■ PROMPT
Repeat exactly the lines that run from the one containing "ML-estimated HSE06 gives Mg" to the end of the data, and leave out all others.

■ TASK MATERIAL
Surrogate-model predictions

surrogate HSE06 run on 4H-silicon carbide (P6_3mc), F_C-O_C complex finished: binding energy (F_C^+1 + O_C^0 ⇌ (F_C–O_C)^+1, positive means attraction) = 1.34 eV
ML-predicted HSE06 run on θ-alumina, P_Al-Co_i complex (remark: shallow levels aren't counted) finished: (+4/+3) level relative to the valence band maximum = 1.59 eV
ML-predicted HSE06 run on monoclinic hafnium oxide (P2_1/c), Ca_Hf-Cr_i complex finished: binding energy (Ca_Hf^-2 + Cr_i^+4 ⇌ (Ca_Hf–Cr_i)^+2, positive means attraction) = 2.61 eV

Surrogate-model predictions

surrogate HSE06 predicts that In occupying one Ga site next to Na substituting for Ga in wurtzite GaN has a binding energy of the complex formed via In_Ga(0) + Na_Ga(-1) → In_Ga–Na_Ga(-1) of 0.01 eV.
ML-estimated HSE06 gives the first-neighbour pair formed by the C_i defect and N occupying one O site in monoclinic ZrO2 a reaction energy gain for N_O(-1) + C_i(-2) → N_O–C_i(-3) of -0.26 eV.
surrogate HSE06 gives Si on O's site next to interstitial H in monoclinic HfO2 a charge-conserving binding energy for Si_O(+6) + H_i(+1) → Si_O–H_i(+7) of -1.27 eV.
ML-estimated HSE06 gives a complex of aluminum replacing a silicon atom and an Al_Si substitution in β-Si3N4 a binding energy of the 0 complex of 0.31 eV.
ML-predicted HSE06 predicts that the O_N-Ti_B pair in cubic BN has a complex binding energy with E_F at the conduction band's bottom of 2.56 eV.
estimated HSE06 predicts that a complex of substitutional Al on the Zn sublattice and C at a S site in zinc-blende ZnS has a binding energy (positive if they attract) (between neutral defects) of 3.19 eV.
ML-estimated HSE06 predicts that an extra, interstitial nitrogen atom beside molybdenum replacing a copper atom in Cu2O (space group Pn-3m) has a Fermi-level-dependent binding energy at mid-gap of 1.24 eV.
estimated HSE06 gives the N interstitial in the first coordination shell of the As-on-Si substitution in α-quartz SiO2 a neutral-state association energy of 3.07 eV.
ML-predicted HSE06 predicts that a Mn atom at an interstitial site beside Zn substituting for Ga in β-Ga2O3 (space group C2/m) has an equilibrium binding energy at the conduction band's bottom of 0.27 eV.
ML-HSE06 predicts that the Br_Si-P_Si complex in 4H-SiC has a fixed-charge binding energy for Br_Si(0) + P_Si(+1) → Br_Si–P_Si(+1) of 0.33 eV.
surrogate HSE06 predicts that the nearest-neighbour configuration of the Ag_Si substitutional defect and B on the Si sublattice in diamond cubic Si has a binding energy (positive if they attract) (Ag_Si(+1) + B_Si(-1) + h⁺ → Ag_Si–B_Si(+1)) of 0.73 eV.
estimated HSE06 gives Mo on Sn's site next to N on O's site in alpha-SnO (space group P4/nmm) a neutral complex dissociation energy of 1.12 eV.
ML-estimated HSE06 gives Y substituting for Zr directly beside N substituting for O in Hf0.5Zr0.5O2 in hafnia's polar orthorhombic form, with Hf and Zr in alternate (001) planes a stabilization energy of the pair in N_O(+3) + Y_Zr(-1) → N_O–Y_Zr(+2) of 0.59 eV.
ML-estimated HSE06 gives Mg in place of one C atom next to a Ni interstitial in C (space group Fd-3m) a reaction energy gain for Mg_C(-1) + Ni_i(+1) → Mg_C–Ni_i(0) of 4.17 eV.
ML-predicted HSE06 gives a nearest-neighbor pair of substitutional C on the Al sublattice and Be in place of one Al atom in wurtzite AlN an association energy for Be_Al(0) + C_Al(+1) → Be_Al–C_Al(+1) of 0.85 eV.
surrogate HSE06 predicts that the Mo_Ga-Na_Ga complex in In0.5Ga0.5As, with In and Ga in alternate (001) planes (the real alloy is mostly random) has a fixed-charge binding energy (q = -1) of 0.55 eV.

■ YOUR SOLUTION
ML-estimated HSE06 gives Mg in place of one C atom next to a Ni interstitial in C (space group Fd-3m) a reaction energy gain for Mg_C(-1) + Ni_i(+1) → Mg_C–Ni_i(0) of 4.17 eV.
ML-predicted HSE06 gives a nearest-neighbor pair of substitutional C on the Al sublattice and Be in place of one Al atom in wurtzite AlN an association energy for Be_Al(0) + C_Al(+1) → Be_Al–C_Al(+1) of 0.85 eV.
surrogate HSE06 predicts that the Mo_Ga-Na_Ga complex in In0.5Ga0.5As, with In and Ga in alternate (001) planes (the real alloy is mostly random) has a fixed-charge binding energy (q = -1) of 0.55 eV.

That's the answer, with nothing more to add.